YOUR INSTRUCTIONS => Output exactly the lines below, starting with the line that has "N2H4 adsorbed on" and going on through the line that has "chain-C6 adsorbed on", both included, and no other lines.

MATERIAL FOR THE TASK =>

Computed values

Ru(0001) with adsorbed cyclo-CCH(O)CH2CH2CCHCH2CH2 was studied in rev-vdW-DF2, where its q_Bader(ads) equals -1.08 e, its ΔWF on adsorption, 1.02 nm² per adsorbate equals -0.95 eV and its wavenumber of the stiffest harmonic adsorbate mode equals 2999 cm⁻¹.
N2H4 adsorbed on α-cristobalite SiO2(101) with 4.9 Si-CH3 per nm² (coverage 0.61 per nm², intact) was studied in r²SCAN+rVV10, where its total Bader charge summed over the adsorbate atoms, net of nuclear charge equals 0.01 e and its adsorption-induced change in vacuum level, ΔE_vac equals 0.24 eV.
chain-C6 adsorbed on Al-terminated γ-TiAl(110) (chain-C6: a chain of bare carbon atoms) was studied in rev-vdW-DF2, where its q_Bader(ads) equals -5.83 e, its ΔWF on adsorption, 1.37 nm² per adsorbate equals 0.02 eV and its wavenumber of the stiffest harmonic adsorbate mode equals 1361 cm⁻¹.
Within rev-vdW-DF2, MoCl2 adsorbed on Mo(110) precovered with 6.2 I per nm² (1.12 nm² cell) is found to have a q_Bader(ads) of -0.40 e, a ΔWF on adsorption of 0.72 eV and a wavenumber of the stiffest harmonic adsorbate mode of 301 cm⁻¹.
PCl3 on unpassivated RuAl(110) (undissociated, 1.00 molecules/nm²) was studied in r²SCAN+rVV10 (remark: at best metastable, as a reacted form is lower in r2SCAN+rVV10), where its total Bader charge summed over the adsorbate atoms, net of nuclear charge equals -0.27 e and its adsorbate-induced work-function shift, Δφ equals 0.14 eV.
TiCl4 adsorbed on bare Ir(111) (coverage 0.98 per nm², intact) was studied in r²SCAN+rVV10, where its total Bader charge summed over the adsorbate atoms, net of nuclear charge equals -0.19 e and its adsorbate-induced work-function shift, Δφ equals 0.06 eV.
Mo(NH)Cl4 adsorbed on Mo/N-terminated β-Mo2N(001) was studied in rev-vdW-DF2 (remark: some starts fell apart, so it may be short-lived), where its q_Bader(ads) equals -1.41 e, its ΔWF on adsorption, 1.08 nm² per adsorbate equals 1.25 eV and its wavenumber of the stiffest harmonic adsorbate mode equals 3363 cm⁻¹.
Within r²SCAN+rVV10, MoOCl4 on clean α-MoO3(010) (undissociated, 0.77 molecules/nm²) is found to have a total Bader charge summed over the adsorbate atoms, net of nuclear charge of 0.05 e and an adsorption-induced change in vacuum level, ΔE_vac of 0.26 eV.
CH2N adsorbed on Si-terminated NiSi2(111) was studied in rev-vdW-DF2, where its q_Bader(ads) equals -0.76 e, its ΔWF on adsorption, 1.15 nm² per adsorbate equals -0.22 eV and its wavenumber of the stiffest harmonic adsorbate mode equals 2974 cm⁻¹.
CH2OH adsorbed on Si-terminated tetragonal MoSi2(112) was studied in rev-vdW-DF2, where its q_Bader(ads) equals -0.61 e, its ΔWF on adsorption, 1.24 nm² per adsorbate equals 0.17 eV and its wavenumber of the stiffest harmonic adsorbate mode equals 3519 cm⁻¹.
AlMe2(OiPr) adsorbed on Si(100)-(2×1), with one OH and one H on each dimer, and every OH on the same side of the row (undissociated, 0.85 molecules/nm²) was studied in r²SCAN+rVV10, where its total Bader charge summed over the adsorbate atoms, net of nuclear charge equals 0.05 e and its adsorption-induced change in vacuum level, ΔE_vac equals 0.33 eV.
Within r²SCAN+rVV10, O2 on clean monoclinic HfO2(-111) (undissociated, 0.76 molecules/nm²) is found to have a total Bader charge summed over the adsorbate atoms, net of nuclear charge of -0.02 e, an adsorption-induced change in vacuum level, ΔE_vac of -0.15 eV and an unsigned net spin moment of the adsorbate by Hirshfeld population analysis of 1.93 μ_B.
N2H4 on hydroxylated monoclinic ZrO2(-111) with 4.5 bridging OH per nm² (undissociated, 0.75 molecules/nm²) was studied in r²SCAN+rVV10, where its total Bader charge summed over the adsorbate atoms, net of nuclear charge equals 0.05 e and its adsorption-induced change in vacuum level, ΔE_vac equals -0.42 eV.
Si2Cl6/CoSi2(111), clean surface, Si-Co-Si trilayer termination (undissociated, 0.91 molecules/nm²) was studied in r²SCAN+rVV10 (remark: at best metastable, as a reacted form is lower in r2SCAN+rVV10), where its total Bader charge summed over the adsorbate atoms, net of nuclear charge equals -0.05 e and its adsorbate-induced work-function shift, Δφ equals -0.13 eV.
MoF6 adsorbed on bare Si0.5Ge0.5(100), with buckled dimers (p(2×2)) (coverage 0.82 per nm², intact) was studied in r²SCAN+rVV10 (remark: partly dissociated, with a bond stretched by over 18%; the gap nearly closes, so it's sensitive to the cell and method; one random arrangement of the alloy), where its total Bader charge summed over the adsorbate atoms, net of nuclear charge equals -1.55 e, its adsorption-induced change in vacuum level, ΔE_vac equals 0.95 eV and its unsigned net spin moment of the adsorbate by Hirshfeld population analysis equals 1.77 μ_B.
Within r²SCAN+rVV10, CF2 adsorbed on bare θ-TaN(0001), ending in Ta (coverage 1.12 per nm², intact) (remark: the surface is metastable, as it has a lower form; at best metastable, as a reacted form is lower in r2SCAN+rVV10) is found to have a total Bader charge summed over the adsorbate atoms, net of nuclear charge of -1.29 e and an adsorbate-induced work-function shift, Δφ of -0.09 eV.
PH3 adsorbed on a bare amorphous InGaZnO4 slab (undissociated, 0.86 molecules/nm²) was studied in r²SCAN+rVV10 (remark: one small patch, and a learned potential made the glass), where its total Bader charge summed over the adsorbate atoms, net of nuclear charge equals 0.21 e and its adsorption-induced change in vacuum level, ΔE_vac equals -0.91 eV.
MgCp2 adsorbed on a free monolayer of MoS2 (undissociated, 0.72 molecules/nm²) was studied in r²SCAN+rVV10, where its total Bader charge summed over the adsorbate atoms, net of nuclear charge equals 0.05 e and its adsorption-induced change in vacuum level, ΔE_vac equals -0.24 eV.
BBB on the Al/Co-terminated (110) surface of CoAl was studied in rev-vdW-DF2, where its q_Bader(ads) equals -1.10 e, its ΔWF on adsorption, 0.91 nm² per adsorbate equals 0.34 eV and its wavenumber of the stiffest harmonic adsorbate mode equals 1210 cm⁻¹.
Within r²SCAN+rVV10, the F2–graphene adsorption complex (freestanding sheet) (undissociated, 0.77 molecules/nm²) (remark: at best metastable, as a reacted form is lower in r2SCAN+rVV10) is found to have a total Bader charge summed over the adsorbate atoms, net of nuclear charge of -0.36 e and an adsorbate-induced work-function shift, Δφ of 1.41 eV.
Within rev-vdW-DF2, W(CO)3 adsorbed on W(110) is found to have a q_Bader(ads) of -3.07 e, a ΔWF on adsorption, 1.14 nm² per adsorbate of -0.01 eV and a wavenumber of the stiffest harmonic adsorbate mode of 1160 cm⁻¹.
Within r²SCAN+rVV10, ZnEt2 adsorbed on hydroxylated bixbyite In2O3(111), with 3.4 bridging OH per nm² (coverage 0.56 per nm², intact) (remark: at best metastable, as a reacted form is lower in r2SCAN+rVV10; a bond of the surface opens) is found to have a total Bader charge summed over the adsorbate atoms, net of nuclear charge of 0.08 e and an adsorption-induced change in vacuum level, ΔE_vac of 0.05 eV.
Within rev-vdW-DF2, CH3CH(CH2)CH3 adspecies on the Al termination of Al3Ta(110) is found to have a q_Bader(ads) of -0.74 e, a ΔWF on adsorption, 1.4 nm² per adsorbate of 0.18 eV and a wavenumber of the stiffest harmonic adsorbate mode of 2995 cm⁻¹.
NbCp(CO)3 adsorbed on Si-terminated NbSi2(10-12) was studied in rev-vdW-DF2 (remark: the surface itself rearranges), where its q_Bader(ads) equals -0.65 e, its ΔWF on adsorption, 2.05 nm² per adsorbate equals -0.53 eV and its wavenumber of the stiffest harmonic adsorbate mode equals 3158 cm⁻¹.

EXERCISE SOLUTION =>
N2H4 adsorbed on α-cristobalite SiO2(101) with 4.9 Si-CH3 per nm² (coverage 0.61 per nm², intact) was studied in r²SCAN+rVV10, where its total Bader charge summed over the adsorbate atoms, net of nuclear charge equals 0.01 e and its adsorption-induced change in vacuum level, ΔE_vac equals 0.24 eV.
chain-C6 adsorbed on Al-terminated γ-TiAl(110) (chain-C6: a chain of bare carbon atoms) was studied in rev-vdW-DF2, where its q_Bader(ads) equals -5.83 e, its ΔWF on adsorption, 1.37 nm² per adsorbate equals 0.02 eV and its wavenumber of the stiffest harmonic adsorbate mode equals 1361 cm⁻¹.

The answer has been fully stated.